WHAT THE TASK ASKS
Copy verbatim the block of lines in the entries below whose first line contains "Se -0.04 13.357 7.929" and whose last line contains "Se 9.908 1.91 11.275". Leave out all other lines.

MATERIAL FOR THIS EXERCISE
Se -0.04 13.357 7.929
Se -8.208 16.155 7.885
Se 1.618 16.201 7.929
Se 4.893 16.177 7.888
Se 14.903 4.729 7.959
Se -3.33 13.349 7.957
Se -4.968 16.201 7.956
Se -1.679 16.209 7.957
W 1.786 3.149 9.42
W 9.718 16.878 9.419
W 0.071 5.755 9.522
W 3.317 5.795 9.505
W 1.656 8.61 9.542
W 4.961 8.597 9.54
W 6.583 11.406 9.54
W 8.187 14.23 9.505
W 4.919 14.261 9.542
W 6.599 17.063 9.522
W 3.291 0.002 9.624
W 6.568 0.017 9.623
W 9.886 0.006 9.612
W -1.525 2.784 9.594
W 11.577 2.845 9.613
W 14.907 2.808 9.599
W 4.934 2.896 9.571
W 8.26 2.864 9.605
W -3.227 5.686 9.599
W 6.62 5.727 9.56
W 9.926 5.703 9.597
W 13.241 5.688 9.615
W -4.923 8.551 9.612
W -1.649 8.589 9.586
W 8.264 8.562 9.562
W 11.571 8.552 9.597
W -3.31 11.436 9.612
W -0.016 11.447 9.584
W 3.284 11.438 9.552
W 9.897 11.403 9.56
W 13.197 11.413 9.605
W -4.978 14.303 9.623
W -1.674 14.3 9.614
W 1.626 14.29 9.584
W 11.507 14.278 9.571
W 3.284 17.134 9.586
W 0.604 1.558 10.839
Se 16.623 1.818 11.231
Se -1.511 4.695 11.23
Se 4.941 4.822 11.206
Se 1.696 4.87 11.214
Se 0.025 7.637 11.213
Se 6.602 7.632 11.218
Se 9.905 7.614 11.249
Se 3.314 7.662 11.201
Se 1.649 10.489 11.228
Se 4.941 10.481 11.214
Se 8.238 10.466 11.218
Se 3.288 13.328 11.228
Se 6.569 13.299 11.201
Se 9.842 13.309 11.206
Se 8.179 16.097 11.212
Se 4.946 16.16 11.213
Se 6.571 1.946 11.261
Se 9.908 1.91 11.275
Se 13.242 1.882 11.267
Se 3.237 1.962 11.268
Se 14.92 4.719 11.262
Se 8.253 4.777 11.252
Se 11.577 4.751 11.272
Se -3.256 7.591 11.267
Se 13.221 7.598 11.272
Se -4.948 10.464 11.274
...
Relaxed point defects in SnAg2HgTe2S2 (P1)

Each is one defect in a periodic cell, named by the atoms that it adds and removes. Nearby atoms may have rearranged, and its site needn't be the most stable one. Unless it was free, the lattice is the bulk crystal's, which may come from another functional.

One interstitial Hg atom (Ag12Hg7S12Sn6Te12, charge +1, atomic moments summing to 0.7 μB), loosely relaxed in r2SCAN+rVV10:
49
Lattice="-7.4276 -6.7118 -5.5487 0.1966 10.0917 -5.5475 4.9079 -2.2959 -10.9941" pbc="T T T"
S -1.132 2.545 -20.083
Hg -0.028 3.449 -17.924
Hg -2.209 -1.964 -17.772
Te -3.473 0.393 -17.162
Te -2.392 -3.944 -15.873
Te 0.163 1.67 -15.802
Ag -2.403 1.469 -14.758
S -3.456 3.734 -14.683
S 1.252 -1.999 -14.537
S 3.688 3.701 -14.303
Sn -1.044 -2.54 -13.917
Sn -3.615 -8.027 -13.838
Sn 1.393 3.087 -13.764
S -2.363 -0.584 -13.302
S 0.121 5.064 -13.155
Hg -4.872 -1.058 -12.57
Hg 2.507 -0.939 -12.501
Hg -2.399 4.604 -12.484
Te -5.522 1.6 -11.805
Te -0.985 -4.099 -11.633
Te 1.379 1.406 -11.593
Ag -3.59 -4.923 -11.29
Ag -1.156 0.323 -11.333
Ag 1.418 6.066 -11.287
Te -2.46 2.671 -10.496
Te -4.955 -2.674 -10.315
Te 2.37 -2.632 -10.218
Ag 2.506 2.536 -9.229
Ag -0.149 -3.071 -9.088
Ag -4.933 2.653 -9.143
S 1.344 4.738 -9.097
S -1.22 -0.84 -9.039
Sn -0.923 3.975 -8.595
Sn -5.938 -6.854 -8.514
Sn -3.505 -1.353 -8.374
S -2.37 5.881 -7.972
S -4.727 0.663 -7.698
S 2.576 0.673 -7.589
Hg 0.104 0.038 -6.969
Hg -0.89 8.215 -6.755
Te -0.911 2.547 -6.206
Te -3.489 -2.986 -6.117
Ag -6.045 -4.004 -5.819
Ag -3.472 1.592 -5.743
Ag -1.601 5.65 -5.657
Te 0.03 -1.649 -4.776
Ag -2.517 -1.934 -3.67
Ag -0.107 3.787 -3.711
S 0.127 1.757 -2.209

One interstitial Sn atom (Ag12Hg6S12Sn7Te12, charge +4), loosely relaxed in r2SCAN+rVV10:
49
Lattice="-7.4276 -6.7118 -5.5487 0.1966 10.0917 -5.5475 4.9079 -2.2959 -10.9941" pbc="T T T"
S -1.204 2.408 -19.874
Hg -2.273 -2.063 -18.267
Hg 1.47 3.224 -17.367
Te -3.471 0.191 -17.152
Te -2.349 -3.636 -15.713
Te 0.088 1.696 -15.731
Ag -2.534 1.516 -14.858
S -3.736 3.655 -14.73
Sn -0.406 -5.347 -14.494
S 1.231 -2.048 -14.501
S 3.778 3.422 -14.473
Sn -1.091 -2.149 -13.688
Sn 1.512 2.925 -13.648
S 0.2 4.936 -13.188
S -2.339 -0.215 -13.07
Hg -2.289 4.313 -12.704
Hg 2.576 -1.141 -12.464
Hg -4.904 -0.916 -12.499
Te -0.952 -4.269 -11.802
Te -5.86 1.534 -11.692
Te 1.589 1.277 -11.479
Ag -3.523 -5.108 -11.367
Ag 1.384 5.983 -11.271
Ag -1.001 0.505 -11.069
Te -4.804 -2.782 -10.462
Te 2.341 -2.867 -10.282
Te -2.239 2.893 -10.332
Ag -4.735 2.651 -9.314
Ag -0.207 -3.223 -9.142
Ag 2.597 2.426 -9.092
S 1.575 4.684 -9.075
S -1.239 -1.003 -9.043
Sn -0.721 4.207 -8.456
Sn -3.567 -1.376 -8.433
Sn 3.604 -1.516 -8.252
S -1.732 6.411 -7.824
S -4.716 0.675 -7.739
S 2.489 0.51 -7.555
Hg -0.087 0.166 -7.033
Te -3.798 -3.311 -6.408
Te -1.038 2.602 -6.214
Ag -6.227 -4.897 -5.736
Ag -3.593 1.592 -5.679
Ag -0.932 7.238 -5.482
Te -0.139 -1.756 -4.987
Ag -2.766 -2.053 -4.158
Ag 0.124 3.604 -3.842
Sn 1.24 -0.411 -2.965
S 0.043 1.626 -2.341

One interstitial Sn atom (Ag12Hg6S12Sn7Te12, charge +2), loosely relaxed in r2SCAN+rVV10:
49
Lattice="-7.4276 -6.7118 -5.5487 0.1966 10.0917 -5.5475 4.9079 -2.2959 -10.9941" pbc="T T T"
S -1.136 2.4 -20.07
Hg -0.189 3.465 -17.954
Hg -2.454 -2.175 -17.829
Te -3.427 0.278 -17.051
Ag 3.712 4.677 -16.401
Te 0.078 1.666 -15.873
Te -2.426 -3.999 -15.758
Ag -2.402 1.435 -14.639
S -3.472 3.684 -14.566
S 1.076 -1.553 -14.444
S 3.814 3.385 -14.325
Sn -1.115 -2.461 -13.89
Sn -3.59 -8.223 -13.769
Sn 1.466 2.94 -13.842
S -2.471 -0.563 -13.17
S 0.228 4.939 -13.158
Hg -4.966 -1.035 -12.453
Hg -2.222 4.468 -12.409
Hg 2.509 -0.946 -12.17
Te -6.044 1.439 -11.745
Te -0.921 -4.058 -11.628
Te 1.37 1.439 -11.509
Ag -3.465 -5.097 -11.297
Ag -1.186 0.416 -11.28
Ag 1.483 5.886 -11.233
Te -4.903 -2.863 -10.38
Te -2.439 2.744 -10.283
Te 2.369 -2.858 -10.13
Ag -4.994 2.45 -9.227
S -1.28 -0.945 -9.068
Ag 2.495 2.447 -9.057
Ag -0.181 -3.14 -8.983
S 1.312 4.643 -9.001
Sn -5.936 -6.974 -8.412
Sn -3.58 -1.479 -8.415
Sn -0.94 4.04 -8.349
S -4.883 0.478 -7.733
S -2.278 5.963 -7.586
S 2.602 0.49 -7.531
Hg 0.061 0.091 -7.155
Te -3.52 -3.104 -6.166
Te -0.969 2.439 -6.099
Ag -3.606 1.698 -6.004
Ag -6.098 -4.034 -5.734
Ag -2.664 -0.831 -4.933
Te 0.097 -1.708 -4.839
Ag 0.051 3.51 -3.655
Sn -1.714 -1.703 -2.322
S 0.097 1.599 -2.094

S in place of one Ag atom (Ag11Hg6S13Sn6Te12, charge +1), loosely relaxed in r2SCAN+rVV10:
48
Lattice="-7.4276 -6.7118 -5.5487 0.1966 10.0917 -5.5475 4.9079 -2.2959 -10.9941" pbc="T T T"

WRITTEN RESPONSE
Se -0.04 13.357 7.929
Se -8.208 16.155 7.885
Se 1.618 16.201 7.929
Se 4.893 16.177 7.888
Se 14.903 4.729 7.959
Se -3.33 13.349 7.957
Se -4.968 16.201 7.956
Se -1.679 16.209 7.957
W 1.786 3.149 9.42
W 9.718 16.878 9.419
W 0.071 5.755 9.522
W 3.317 5.795 9.505
W 1.656 8.61 9.542
W 4.961 8.597 9.54
W 6.583 11.406 9.54
W 8.187 14.23 9.505
W 4.919 14.261 9.542
W 6.599 17.063 9.522
W 3.291 0.002 9.624
W 6.568 0.017 9.623
W 9.886 0.006 9.612
W -1.525 2.784 9.594
W 11.577 2.845 9.613
W 14.907 2.808 9.599
W 4.934 2.896 9.571
W 8.26 2.864 9.605
W -3.227 5.686 9.599
W 6.62 5.727 9.56
W 9.926 5.703 9.597
W 13.241 5.688 9.615
W -4.923 8.551 9.612
W -1.649 8.589 9.586
W 8.264 8.562 9.562
W 11.571 8.552 9.597
W -3.31 11.436 9.612
W -0.016 11.447 9.584
W 3.284 11.438 9.552
W 9.897 11.403 9.56
W 13.197 11.413 9.605
W -4.978 14.303 9.623
W -1.674 14.3 9.614
W 1.626 14.29 9.584
W 11.507 14.278 9.571
W 3.284 17.134 9.586
W 0.604 1.558 10.839
Se 16.623 1.818 11.231
Se -1.511 4.695 11.23
Se 4.941 4.822 11.206
Se 1.696 4.87 11.214
Se 0.025 7.637 11.213
Se 6.602 7.632 11.218
Se 9.905 7.614 11.249
Se 3.314 7.662 11.201
Se 1.649 10.489 11.228
Se 4.941 10.481 11.214
Se 8.238 10.466 11.218
Se 3.288 13.328 11.228
Se 6.569 13.299 11.201
Se 9.842 13.309 11.206
Se 8.179 16.097 11.212
Se 4.946 16.16 11.213
Se 6.571 1.946 11.261
Se 9.908 1.91 11.275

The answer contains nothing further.